§ **WORK REQUIRED**
Take the data below. Output it exactly from its first line through the line containing "functional's geometry, 1.4".

§ **RECORD EXCERPTS**
· · · ·

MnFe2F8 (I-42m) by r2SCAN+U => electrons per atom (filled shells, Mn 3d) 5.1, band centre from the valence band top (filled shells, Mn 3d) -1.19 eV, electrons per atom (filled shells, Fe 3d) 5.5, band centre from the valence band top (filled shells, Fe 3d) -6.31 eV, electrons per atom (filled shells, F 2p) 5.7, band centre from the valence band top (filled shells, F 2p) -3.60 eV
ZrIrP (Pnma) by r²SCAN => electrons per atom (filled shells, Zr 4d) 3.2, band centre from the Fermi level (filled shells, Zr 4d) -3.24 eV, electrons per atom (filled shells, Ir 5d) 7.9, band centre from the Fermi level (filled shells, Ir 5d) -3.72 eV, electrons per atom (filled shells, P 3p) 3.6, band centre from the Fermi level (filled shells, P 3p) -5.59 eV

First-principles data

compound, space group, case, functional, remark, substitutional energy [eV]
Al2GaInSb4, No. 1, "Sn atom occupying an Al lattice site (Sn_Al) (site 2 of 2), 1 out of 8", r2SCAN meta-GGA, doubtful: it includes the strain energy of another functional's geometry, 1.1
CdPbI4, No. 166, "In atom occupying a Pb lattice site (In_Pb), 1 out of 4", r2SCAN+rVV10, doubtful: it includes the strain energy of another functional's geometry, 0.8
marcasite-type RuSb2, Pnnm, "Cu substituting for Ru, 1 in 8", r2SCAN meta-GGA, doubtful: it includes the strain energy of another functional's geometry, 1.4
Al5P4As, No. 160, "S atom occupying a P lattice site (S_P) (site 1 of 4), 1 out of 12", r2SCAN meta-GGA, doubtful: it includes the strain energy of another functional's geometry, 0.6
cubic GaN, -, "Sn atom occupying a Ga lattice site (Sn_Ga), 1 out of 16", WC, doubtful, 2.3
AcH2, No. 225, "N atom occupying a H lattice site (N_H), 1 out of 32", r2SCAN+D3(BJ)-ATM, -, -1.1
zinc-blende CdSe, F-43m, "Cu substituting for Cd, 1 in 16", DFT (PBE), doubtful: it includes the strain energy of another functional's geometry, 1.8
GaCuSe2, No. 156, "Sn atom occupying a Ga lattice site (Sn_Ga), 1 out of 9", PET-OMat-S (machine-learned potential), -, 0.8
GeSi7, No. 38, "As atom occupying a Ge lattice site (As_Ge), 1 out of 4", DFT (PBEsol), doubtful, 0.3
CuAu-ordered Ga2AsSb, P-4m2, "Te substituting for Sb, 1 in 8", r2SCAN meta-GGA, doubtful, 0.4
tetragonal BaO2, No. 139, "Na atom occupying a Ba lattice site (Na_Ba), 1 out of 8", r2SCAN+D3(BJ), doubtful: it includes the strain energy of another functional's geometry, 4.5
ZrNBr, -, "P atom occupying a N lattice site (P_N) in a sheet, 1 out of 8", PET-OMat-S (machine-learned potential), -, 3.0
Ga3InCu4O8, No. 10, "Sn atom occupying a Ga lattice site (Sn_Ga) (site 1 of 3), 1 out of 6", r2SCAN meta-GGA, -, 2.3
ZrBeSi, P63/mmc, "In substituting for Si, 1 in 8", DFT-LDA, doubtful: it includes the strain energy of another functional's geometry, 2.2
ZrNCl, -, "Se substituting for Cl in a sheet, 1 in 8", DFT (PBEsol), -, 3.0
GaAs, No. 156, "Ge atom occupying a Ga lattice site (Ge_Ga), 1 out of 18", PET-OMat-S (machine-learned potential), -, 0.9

· · · ·

§ **ANSWER TO THIS EXERCISE**
MnFe2F8 (I-42m) by r2SCAN+U => electrons per atom (filled shells, Mn 3d) 5.1, band centre from the valence band top (filled shells, Mn 3d) -1.19 eV, electrons per atom (filled shells, Fe 3d) 5.5, band centre from the valence band top (filled shells, Fe 3d) -6.31 eV, electrons per atom (filled shells, F 2p) 5.7, band centre from the valence band top (filled shells, F 2p) -3.60 eV
ZrIrP (Pnma) by r²SCAN => electrons per atom (filled shells, Zr 4d) 3.2, band centre from the Fermi level (filled shells, Zr 4d) -3.24 eV, electrons per atom (filled shells, Ir 5d) 7.9, band centre from the Fermi level (filled shells, Ir 5d) -3.72 eV, electrons per atom (filled shells, P 3p) 3.6, band centre from the Fermi level (filled shells, P 3p) -5.59 eV

First-principles data

compound, space group, case, functional, remark, substitutional energy [eV]
Al2GaInSb4, No. 1, "Sn atom occupying an Al lattice site (Sn_Al) (site 2 of 2), 1 out of 8", r2SCAN meta-GGA, doubtful: it includes the strain energy of another functional's geometry, 1.1
CdPbI4, No. 166, "In atom occupying a Pb lattice site (In_Pb), 1 out of 4", r2SCAN+rVV10, doubtful: it includes the strain energy of another functional's geometry, 0.8
marcasite-type RuSb2, Pnnm, "Cu substituting for Ru, 1 in 8", r2SCAN meta-GGA, doubtful: it includes the strain energy of another functional's geometry, 1.4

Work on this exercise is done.